- _What this task involves_
Among the entries below, one stretch runs from the line that contains "A: The ideal" through the line that contains "We ran ML-DFT-r2SCAN on Rh10Ru9Cu6Ga10". Repeat that stretch exactly, ends included, and only that.

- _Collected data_
⟨

| Formula | Symmetry | Case | Functional | Remark | Result |
|---|---|---|---|---|---|
| CuScSeCl | I2_12_12_1 | N substitutional on Cl | ML-r²SCAN with HSE06 band edges | further charges may be stable | transition level above valence band (0/-1) 0.3 eV |
| Cd2SnBi4PbO12 | C2 | at T = 300 K | ML-DFT (r2SCAN) | - | isotopically pure lattice thermal conductivity 1.4 W/(m K) |
| LuTiZnGaO6 | Pna2_1 | - | ML-DFT (r2SCAN) | - | predicted band gap 3.5 eV |
| In0.125Ga0.875P/Al0.6875Ga0.3125As0.4375P0.5625, (001) orientation, at the in-plane lattice constant of GaAs | - | - | ML-HSE06 + spin-orbit coupling | this method failed a lab check | electron barrier from the first layer into the second -0.1 eV |
| C2/m Ga2O3(100) covered by F-43m GaP(100) | - | - | ML-r²SCAN+rVV10 with HSE06 band edges | - | valence offset (film less substrate) 3.2 eV |
| Ce14FeIr3Pt6 | Imm2 | (010) surface | ML-DFT (r2SCAN) | - | work function 2.8 eV |
| Ca46Se54 glass | - | - | ML-r²SCAN with HSE06's shift | a learned potential made the glass; this method failed a lab check | predicted Tauc gap 3.0 eV |
| F-43m InP(100) covered by R-3m RbLaS2(0001) | - | - | ML-r²SCAN+rVV10 with HSE06 band edges | - | valence offset (film less substrate) -0.5 eV |
| MnTi3O8 | Pmm2 | - | ML-r²SCAN and HSE06 | - | electronic permittivity 5.8 |
| GeTi2O6 (201) surface | P-42_1m | - | ML-RPBE | - | adsorption energy of H by RPBE -0.2 eV |
| Li5MgSbSe2 (010) surface | Imm2 | - | ML-r²SCAN+rVV10 | - | ionization potential 4.0 eV |
| MgGeO3 | Pnma | Mg migration by the vacancy mechanism, charge: 2, path: the easiest | ML-r²SCAN on a learned potential's paths | - | migration barrier 2.5 eV |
TiCoAu [Pmmn]; ML-r²SCAN; bulk resistivity at room temperature 36.7 μΩ cm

Values estimated by a neural network for real and hypothetical materials.

crystal  method  remark  electron barrier [eV]
InGaAs2(110) contacted by VIr  ML-r2SCAN with HSE06 band edges  this method failed a lab check  -0.11
InAlP2(110) contacted by Zr3Ir  ML-r2SCAN with HSE06 band edges  this method failed a lab check  0.90
PdGe on AlGaN2(10-10)  ML-r2SCAN with HSE06 band edges  this method failed a lab check  2.04
V3Pd on c-BN(110)  ML-r2SCAN with HSE06 band edges  this method failed a lab check  3.07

Properties predicted by machine learning (not first-principles results):

Calculations on CsTl4Cl5 (cesium thallium chloride) (#71) with ML-r2SCAN+rVV10 yield an enthalpy of formation of -1.40 eV atom⁻¹. With ML-r2SCAN+U, we obtain for Sr2ScO4 (strontium scandium oxide) (#15) (remark: without LO-TO splitting) a highest optical phonon frequency at Γ of 690 cm⁻¹. With ML-r²SCAN, we obtain for Y8RhSn3 (P63mc) a Drude plasma frequency of 1.24 eV. With ML-r2SCAN with HSE06 band edges, we obtain for Pd_{Al} in 2H-silver aluminium oxide (remark: further charges may be stable) a (+/0) thermodynamic transition level above the valence band edge of 1.48 eV. With ML-r2SCAN+rVV10 with HSE06 band edges, we obtain for LiB3O5(100) (Pna2_1)/CaSe(100) (Fm-3m) a valence band offset (film relative to the substrate) of -4.28 eV. Calculations on SnSi2S6 (C2/c) with ML-HSE06 yield a predicted bandgap energy of 2.63 eV. With ML-r2SCAN with HSE06's shift, we obtain for glassy Ta20.8B7.5Hf2.8O68.9 (remark: a learned potential made the glass; this method failed a lab check) a predicted Tauc-plot optical bandgap of 4.79 eV. With ML-r²SCAN, we obtain for Ir2BiSn intermetallic (#160) an elastic shear modulus of 48.8 GPa. With ML-r²SCAN, we obtain for neutral V_{Ho} in AcHo3Te6 (actinium holmium telluride) (#11) (Ho-rich) a formation energy E_f of 5.65 eV. With an ML model of a dielectric-dependent hybrid with spin–orbit coupling, we obtain for SrZr0.25Ti0.75O3/BaTiO3 on CaZrO3(001) (remark: this method failed a lab check) a conduction band offset (second layer relative to the first layer) of -0.21 eV. Calculations on Ti2Ga on β-Ga2O3(010) with ML-r²SCAN yield an interfacial energy per unit area (γ_int) of -0.72 J/m2. With ML-r2SCAN+rVV10, we obtain for amorphous Ta55Hf24Al21 oxide (remark: a learned potential made the glass) a density of 7.38 g/cm^3.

At the ML-r2SCAN+rVV10 with HSE06 band edges level, P63/mmc Pm(0001) on a C2/c PaCl5(110) substrate (remark: this method failed a lab check; 4f levels left out) shows a hole barrier of 3.36 eV.
At the ML-r2SCAN+rVV10 with HSE06 band edges level, I4/mmm ZrH2(101) on a R-3 MgPSe3(0001) substrate (remark: this method failed a lab check) shows a hole barrier of 1.91 eV.
At the ML-r2SCAN+rVV10 with HSE06 band edges level, Pm-3m YAg(110) on a P63/mmc WS2(0001) substrate (remark: this method failed a lab check) shows a hole barrier of 1.01 eV.
According to ML-r2SCAN+rVV10 with HSE06 band edges, Pm-3m MgPd(110) on a Pnma GdGaO3(001) substrate (remark: this method failed a lab check; 4f levels left out) has a hole barrier of 3.61 eV.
Q: What does ML-r2SCAN+rVV10 with HSE06 band edges give for Fm-3m MgS(100) on P-3m1 La2O3(01-11)?
A: The valence-band edge of MgS above that of La2O3 is 0.97 eV.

According to ML-r2SCAN meta-GGA, triclinic Ba₂Sb₇O₁₈ in P1̄, No. 2 has an elastic tensor component C12 of 59 GPa.
At the ML-r2SCAN meta-GGA level, tetragonal ScAu₂Si₂ in I4/mmm, No. 139 shows an elastic tensor component C12 of 84 GPa.
According to ML-r2SCAN meta-GGA, tetragonal YCTi₆ in P4/mmm, No. 123 has an elastic tensor component C12 of 66 GPa.
According to ML-r2SCAN meta-GGA, trigonal YbMg₃Zn₂ in P3m1, No. 156 has an elastic tensor component C12 of 33 GPa.
According to ML-r2SCAN+U, hexagonal Li₂GeW₃O₈ in P6₃mc, No. 186 has an elastic tensor component C12 of 125 GPa.
According to ML-r2SCAN meta-GGA, tetragonal MgIr₂Cu in P4/mmm, No. 123 has an elastic tensor component C12 of 159 GPa.
At the ML-r2SCAN+U level, rhombohedral Mg₃Ni₃MnO₈ in R3̄m, No. 166 shows an elastic tensor component C12 of 97 GPa.
At the ML-r2SCAN+U level, monoclinic BaSiF₅ in C2/c, No. 15 shows an elastic tensor component C12 of 15 GPa.
According to ML-r2SCAN meta-GGA, triclinic La₆MgGa₁₂Cu₂Sb₃ in P1, No. 1 has an elastic tensor component C12 of 44 GPa.
According to ML-r2SCAN meta-GGA, monoclinic Ag₂Fe₂F in C2/c, No. 15 has an elastic tensor component C12 of 79 GPa.
At the ML-r2SCAN+U level, orthorhombic NiWO₄ (nickel tungstate) in Cmcm, No. 63 shows an elastic tensor component C12 of 55 GPa.
At the ML-r2SCAN meta-GGA level, tetragonal Po₃Zn₂Ge in P4/mmm, No. 123 shows an elastic tensor component C12 of 30 GPa.
At the ML-r2SCAN+rVV10 level, triclinic C₁₄H₉CuB₆S in P1̄, No. 2 shows an elastic tensor component C12 of 21 GPa.
According to ML-r2SCAN+rVV10, tetragonal Ca₄Sn₂N in I4/mmm, No. 139 has an elastic tensor component C12 of 31 GPa.
At the ML-r2SCAN meta-GGA level, orthorhombic Dy₃Zn₁₁Ir₃Au₁₂ in Fmmm, No. 69 shows an elastic tensor component C12 of 105 GPa.
According to ML-r2SCAN meta-GGA, monoclinic Sr₈RhAg₂ in C2/m, No. 12 has an elastic tensor component C12 of 12 GPa.
At the ML-r2SCAN meta-GGA level, orthorhombic BaAgSn₂ in Cmcm, No. 63 shows an elastic tensor component C12 of 31 GPa.
According to ML-r2SCAN meta-GGA, Hg2Mo2S7 in P-1 has an elastic tensor component C12 of 15 GPa.
At the ML-r2SCAN+rVV10 level, orthorhombic CsCeBeSe₃ in Cmcm, No. 63 shows an elastic tensor component C12 of 12 GPa.
At the ML-r2SCAN meta-GGA level, trigonal Ca₃P₆O₆N₈ in P3̄, No. 147 shows an elastic tensor component C12 of 85 GPa.
At the ML-r2SCAN meta-GGA level, orthorhombic Sc₃ZnGa₃ in Imm2, No. 44 shows an elastic tensor component C12 of 61 GPa.
At the ML-r2SCAN meta-GGA level, ScInHgF8 in Fm-3m shows an elastic tensor component C12 of 45 GPa.
At the ML-r2SCAN meta-GGA level, orthorhombic Sc₇Pt₂S₂ in Imm2, No. 44 shows an elastic tensor component C12 of 74 GPa.
According to ML-r2SCAN+rVV10, BaAgCrS3 in P21/m has an elastic tensor component C12 of 38 GPa.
Estimates, from a fitted model

ML-estimated enthalpy of formation [eV/at.]
N₆Br₄O₂ 0.18
cubic Mg₂TiAl (Fm3̄m) -0.15
CsTi₁.₅W₀.₅O₆ -2.72
Rb6Mg2Nb3H25 -0.27
Na₇AsSe₆ -1.01
PtSn₁₂ -0.17
orthorhombic Sb₀.₁₅Bi₀.₈₅Co₃O₆ (Cmmm) -1.29
BaCS₃ -1.13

Estimates from a network trained on simulations for possibly hypothetical materials (not calculations).

LaO in P4/mmm, (001) surface by ML-r2SCAN => work function 2.80 eV
Ag₂HgSiSe₄(010) (Pmn2₁) with a zircon-type HfSiO₄(100) overlayer by ML-r²SCAN+rVV10 with HSE06 band edges => valence offset (film less substrate) -3.26 eV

Task: estimate the ML-r2SCAN with spin–orbit coupling result for H6MnRa2Se6 (space group P2_1/c, No. 14).
Answer: spin-orbit-induced spin splitting in the conduction band 0.0 meV

Q: What does ML-r2SCAN shifted to the HSE06 gap give for Ba2HfO18TeW4 (space group P2_1, No. 4)?
A: The threshold energy for direct absorption of 1 per micrometer is 4.52 eV.

Q: What does ML-r2SCAN+U shifted to the HSE06 gap give for Ca2CuCdFe2F14 (space group C2/c)?
A: The ideal solar cell efficiency for a 0.5 μm thick absorber with direct absorption only is 0.1 %.

Q: What does ML-r²SCAN give for As3GaO12Zr2 (01-12) (space group R-3c, No. 167) (from the bulk band edges)?
A: The electron affinity is 2.74 eV.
A fitted model's guesses for real and hypothetical materials (not calculations)

When BaBi2Te4 (R-3m) is calculated with ML-r2SCAN+rVV10, quasi-harmonic to first order, the mean linear thermal expansion at 300 K by r2SCAN is 14.1 10⁻⁶/K.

# Neural-network predictions (not first-principles results)

When Sn2Zn3Rh2 in P6_3/mmc is calculated with ML-DFT-r2SCAN, the absorption cross section per unit volume of a small sphere in water from 700 to 1350 nm is 6.40 μm²/μm³.
We ran ML-DFT-r2SCAN on Al4ZnGe2Ir3 in P3 and found that its absorption cross section per unit volume of a small sphere in water from 700 to 1350 nm is 6.10 μm²/μm³.
When Ga3Fe4Si3Ir6 in P-4m2 is calculated with ML-DFT-r2SCAN, the absorption cross section per unit volume of a small sphere in water from 700 to 1350 nm is 4.45 μm²/μm³.
When Sc2NbB6 in P6/mmm is calculated with ML-DFT-r2SCAN, the absorption cross section per unit volume of a small sphere in water from 700 to 1350 nm is 7.80 μm²/μm³.
When La2YPd2AgGa3 in P1 is calculated with ML-DFT-r2SCAN, the absorption cross section per unit volume of a small sphere in water from 700 to 1350 nm is 5.11 μm²/μm³.
We ran ML-DFT-r2SCAN on Rh10Ru9Cu6Ga10 in Cmc2_1 and found that its absorption cross section per unit volume of a small sphere in water from 700 to 1350 nm is 3.97 μm²/μm³.
We ran ML-DFT-r2SCAN on Zr2Ir2Zn in P4/mbm and found that its absorption cross section per unit volume of a small sphere in water from 700 to 1350 nm is 5.32 μm²/μm³.
When BiZnGa5 in P4/mmm is calculated with ML-DFT-r2SCAN, the absorption cross section per unit volume of a small sphere in water from 700 to 1350 nm is 1.09 μm²/μm³.
We ran ML-DFT-r2SCAN on Li9LaGa9Co9Cu2 in Pmm2 and found that its absorption cross section per unit volume of a small sphere in water from 700 to 1350 nm is 5.01 μm²/μm³.
When GeInGa4 in C2/m is calculated with ML-DFT-r2SCAN, the absorption cross section per unit volume of a small sphere in water from 700 to 1350 nm is 2.10 μm²/μm³.
When Sn12GaSc2Mg3 in P2_1/m is calculated with ML-DFT-r2SCAN, the absorption cross section per unit volume of a small sphere in water from 700 to 1350 nm is 2.31 μm²/μm³.
When Pd2AuSi3 in Pmc2_1 is calculated with ML-DFT-r2SCAN, the absorption cross section per unit volume of a small sphere in water from 700 to 1350 nm is 6.01 μm²/μm³.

⟩

- _Reply_
A: The ideal solar cell efficiency for a 0.5 μm thick absorber with direct absorption only is 0.1 %.

Q: What does ML-r²SCAN give for As3GaO12Zr2 (01-12) (space group R-3c, No. 167) (from the bulk band edges)?
A: The electron affinity is 2.74 eV.
A fitted model's guesses for real and hypothetical materials (not calculations)

When BaBi2Te4 (R-3m) is calculated with ML-r2SCAN+rVV10, quasi-harmonic to first order, the mean linear thermal expansion at 300 K by r2SCAN is 14.1 10⁻⁶/K.

# Neural-network predictions (not first-principles results)

When Sn2Zn3Rh2 in P6_3/mmc is calculated with ML-DFT-r2SCAN, the absorption cross section per unit volume of a small sphere in water from 700 to 1350 nm is 6.40 μm²/μm³.
We ran ML-DFT-r2SCAN on Al4ZnGe2Ir3 in P3 and found that its absorption cross section per unit volume of a small sphere in water from 700 to 1350 nm is 6.10 μm²/μm³.
When Ga3Fe4Si3Ir6 in P-4m2 is calculated with ML-DFT-r2SCAN, the absorption cross section per unit volume of a small sphere in water from 700 to 1350 nm is 4.45 μm²/μm³.
When Sc2NbB6 in P6/mmm is calculated with ML-DFT-r2SCAN, the absorption cross section per unit volume of a small sphere in water from 700 to 1350 nm is 7.80 μm²/μm³.
When La2YPd2AgGa3 in P1 is calculated with ML-DFT-r2SCAN, the absorption cross section per unit volume of a small sphere in water from 700 to 1350 nm is 5.11 μm²/μm³.
We ran ML-DFT-r2SCAN on Rh10Ru9Cu6Ga10 in Cmc2_1 and found that its absorption cross section per unit volume of a small sphere in water from 700 to 1350 nm is 3.97 μm²/μm³.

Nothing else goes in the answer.